■ EXERCISE BRIEF ■
When you reach the records below, output each one exactly.

■ EXERCISE INPUT ■
- - - - - - -

Predictions of a model fitted to DFT for possibly hypothetical materials:

Calculations on two-layer Nb3TeCl7 with ML-r²SCAN+rVV10 (remark: this method failed a lab check) yield a work of separation W_sep of 0.235 J m-2.
With ML-r²SCAN+rVV10, we obtain for two-layer NaLuO2 (remark: this method failed a lab check) a work of separation W_sep of 0.428 J m-2.
Calculations on two-layer NiSeO3 with ML-r²SCAN+rVV10 (remark: this method failed a lab check) yield a work of separation W_sep of 0.344 J m-2.
With ML-r²SCAN+rVV10, we obtain for two-layer VPS4 (remark: this method failed a lab check) a work of separation W_sep of 0.246 J m-2.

- - - - - - -

■ RESULT OF THE EXERCISE ■
Predictions of a model fitted to DFT for possibly hypothetical materials:

Calculations on two-layer Nb3TeCl7 with ML-r²SCAN+rVV10 (remark: this method failed a lab check) yield a work of separation W_sep of 0.235 J m-2.
With ML-r²SCAN+rVV10, we obtain for two-layer NaLuO2 (remark: this method failed a lab check) a work of separation W_sep of 0.428 J m-2.
Calculations on two-layer NiSeO3 with ML-r²SCAN+rVV10 (remark: this method failed a lab check) yield a work of separation W_sep of 0.344 J m-2.
With ML-r²SCAN+rVV10, we obtain for two-layer VPS4 (remark: this method failed a lab check) a work of separation W_sep of 0.246 J m-2.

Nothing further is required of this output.